## Instructions to follow
Please copy exactly every line from the one that contains "Np₃Cs₇O₆Cl₁₂ & I4̄3d" to the end of the data below, with both ends included and no other lines.
****
First-principles data

formula & space group & functional & result \\
\hline
CrIn₂CdCl₆ & I4/m & r2SCAN+U+rVV10 & site-resolved magnetic moment (Cr) 3.43 Bohr magnetons \\
InTi₂Sc & Ama2 & r²SCAN & site-resolved magnetic moment (Sc) 0.37 Bohr magnetons; site-resolved magnetic moment (In) -0.08 Bohr magnetons \\
ScVCo & Imma & r²SCAN & site-resolved magnetic moment (Sc) 0.08 Bohr magnetons; site-resolved magnetic moment (V) 0.61 Bohr magnetons; site-resolved magnetic moment (Co) -0.41 Bohr magnetons \\
CeTl₂CsF₆ & P2₁/c & r2SCAN+U & site-resolved magnetic moment (Ce) 0.93 Bohr magnetons \\
V₃ZrS₆ & P6₃22 & r²SCAN & site-resolved magnetic moment (Zr) 0.05 Bohr magnetons \\
Cu₂NaCs₂Cl₆ & C2/m & r2SCAN+rVV10 & site-resolved magnetic moment (Cu) 0.33 Bohr magnetons \\
TiNa₆Br₈ & R3̄m & r2SCAN+U+rVV10 & site-resolved magnetic moment (Ti) 1.66 Bohr magnetons \\
RhAlCa₂O₆ & P2₁/c & r²SCAN & site-resolved magnetic moment (Rh) 0.84 Bohr magnetons \\
Rb3Tl3CrCl8 & C2/m & r2SCAN+U+rVV10 & site-resolved magnetic moment (Cr) 3.50 Bohr magnetons \\
Ga₂Ce & P6/mmm & r²SCAN & site-resolved magnetic moment (Ce) 0.94 Bohr magnetons \\
ScLaAs & P4/nmm & r2SCAN+rVV10 & site-resolved magnetic moment (La) 0.23 Bohr magnetons; site-resolved magnetic moment (Sc) 0.22 Bohr magnetons \\
InFe₂Y & Pmma & r²SCAN & site-resolved magnetic moment (Y) -0.17 Bohr magnetons; site-resolved magnetic moment (In) -0.05 Bohr magnetons \\
C₁₀H₃₂CoN₆O₁₆S₂ & P1̄ & r2SCAN+U+rVV10 & site-resolved magnetic moment (Co) 2.65 Bohr magnetons \\
CmZr₂F₁₂ & C2/m & r²SCAN & Cm magnetic moment 5.82 Bohr magnetons \\
AuLiK₃O₄ & C2/c & r²SCAN & site-resolved magnetic moment (Au) 0.17 Bohr magnetons \\
Rh₆Th₂B & Fm3̄m & r²SCAN & site-resolved magnetic moment (Th) -0.03 Bohr magnetons; site-resolved magnetic moment (Rh) 0.17 Bohr magnetons \\
KNp2Cl8 & P-1 & r2SCAN+rVV10 & site-resolved magnetic moment (Np) 3.31 Bohr magnetons \\
Np₂O₉P₂ & Cmce & r²SCAN & site-resolved magnetic moment (Np) 2.48 Bohr magnetons \\
KGd(SeO4)2 & P-3m1 & r²SCAN & site-resolved magnetic moment (Gd) 6.85 Bohr magnetons \\
YbO₂H & Pnma & r²SCAN & site-resolved magnetic moment (Yb) 0.94 Bohr magnetons \\
MnY₂Na₃Se₆ & C2/m & r²SCAN & site-resolved magnetic moment (Mn) 3.98 Bohr magnetons \\
Np₃Cs₇O₆Cl₁₂ & I4̄3d & r2SCAN+U & site-resolved magnetic moment (Np) 1.07 Bohr magnetons; site-resolved magnetic moment (O) -0.06 Bohr magnetons \\
TiSrRbBr₆ & Cc & r2SCAN+U+rVV10 & site-resolved magnetic moment (Ti) 0.88 Bohr magnetons \\
hexagonal Laves phase Be₂Fe & - & r²SCAN & site-resolved magnetic moment (Fe) 2.39 Bohr magnetons \\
****
## Your solution
Np₃Cs₇O₆Cl₁₂ & I4̄3d & r2SCAN+U & site-resolved magnetic moment (Np) 1.07 Bohr magnetons; site-resolved magnetic moment (O) -0.06 Bohr magnetons \\
TiSrRbBr₆ & Cc & r2SCAN+U+rVV10 & site-resolved magnetic moment (Ti) 0.88 Bohr magnetons \\
hexagonal Laves phase Be₂Fe & - & r²SCAN & site-resolved magnetic moment (Fe) 2.39 Bohr magnetons \\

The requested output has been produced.